> _What you need to do_
Working through the entries below, find how many lines include the string "Pnma"; give only that number.

(Listed entries begins)

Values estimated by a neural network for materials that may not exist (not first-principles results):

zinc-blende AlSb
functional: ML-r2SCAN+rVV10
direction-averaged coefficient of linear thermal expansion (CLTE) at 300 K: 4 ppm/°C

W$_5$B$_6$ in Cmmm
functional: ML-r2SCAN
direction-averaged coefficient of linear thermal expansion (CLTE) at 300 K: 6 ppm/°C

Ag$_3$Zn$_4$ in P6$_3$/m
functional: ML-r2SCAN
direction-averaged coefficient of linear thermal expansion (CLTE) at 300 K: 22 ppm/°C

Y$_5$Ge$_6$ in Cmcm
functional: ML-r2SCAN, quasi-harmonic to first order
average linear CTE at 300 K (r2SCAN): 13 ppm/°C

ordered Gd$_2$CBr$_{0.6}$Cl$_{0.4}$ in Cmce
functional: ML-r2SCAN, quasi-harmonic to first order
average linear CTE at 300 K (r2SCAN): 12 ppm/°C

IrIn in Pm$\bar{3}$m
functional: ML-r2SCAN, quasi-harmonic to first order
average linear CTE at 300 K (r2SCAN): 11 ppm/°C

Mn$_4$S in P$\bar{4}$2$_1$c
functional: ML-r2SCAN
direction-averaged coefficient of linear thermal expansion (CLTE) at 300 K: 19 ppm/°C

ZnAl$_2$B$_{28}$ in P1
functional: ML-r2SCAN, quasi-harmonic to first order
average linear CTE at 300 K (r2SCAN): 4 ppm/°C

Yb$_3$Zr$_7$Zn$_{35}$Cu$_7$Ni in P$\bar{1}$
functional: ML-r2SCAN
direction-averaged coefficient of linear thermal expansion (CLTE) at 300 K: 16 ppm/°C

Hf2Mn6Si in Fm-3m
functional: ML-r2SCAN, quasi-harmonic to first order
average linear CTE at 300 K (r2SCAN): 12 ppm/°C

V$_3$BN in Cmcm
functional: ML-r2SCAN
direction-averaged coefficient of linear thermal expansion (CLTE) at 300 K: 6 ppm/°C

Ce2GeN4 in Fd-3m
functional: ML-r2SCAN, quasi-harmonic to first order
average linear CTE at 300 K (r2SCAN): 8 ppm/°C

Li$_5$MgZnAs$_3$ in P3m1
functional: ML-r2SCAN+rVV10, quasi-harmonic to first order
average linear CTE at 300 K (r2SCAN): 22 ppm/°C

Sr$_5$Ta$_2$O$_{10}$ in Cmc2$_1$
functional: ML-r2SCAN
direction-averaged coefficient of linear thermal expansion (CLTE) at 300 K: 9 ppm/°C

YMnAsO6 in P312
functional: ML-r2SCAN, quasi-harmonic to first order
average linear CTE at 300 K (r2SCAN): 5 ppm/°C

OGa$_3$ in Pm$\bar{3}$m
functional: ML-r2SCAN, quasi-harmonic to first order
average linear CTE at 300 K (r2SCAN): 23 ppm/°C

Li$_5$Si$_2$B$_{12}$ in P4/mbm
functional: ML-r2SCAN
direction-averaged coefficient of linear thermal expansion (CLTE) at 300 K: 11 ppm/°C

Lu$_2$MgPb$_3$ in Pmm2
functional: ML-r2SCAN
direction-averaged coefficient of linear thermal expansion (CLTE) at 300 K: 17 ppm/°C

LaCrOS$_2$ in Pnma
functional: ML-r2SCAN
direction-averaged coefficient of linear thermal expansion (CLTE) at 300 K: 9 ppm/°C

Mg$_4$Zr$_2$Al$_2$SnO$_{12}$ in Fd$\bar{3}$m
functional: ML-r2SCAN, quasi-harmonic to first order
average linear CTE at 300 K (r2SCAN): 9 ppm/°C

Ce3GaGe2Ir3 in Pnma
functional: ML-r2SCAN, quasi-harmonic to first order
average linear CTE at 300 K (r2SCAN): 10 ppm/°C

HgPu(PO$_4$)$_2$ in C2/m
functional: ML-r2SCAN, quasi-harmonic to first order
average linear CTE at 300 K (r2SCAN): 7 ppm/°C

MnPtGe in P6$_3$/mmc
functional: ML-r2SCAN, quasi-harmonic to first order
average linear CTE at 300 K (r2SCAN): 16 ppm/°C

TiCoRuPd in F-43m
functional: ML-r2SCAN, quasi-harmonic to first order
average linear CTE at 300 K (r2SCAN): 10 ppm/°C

(Listed entries ends)

> _Solution to the problem_
2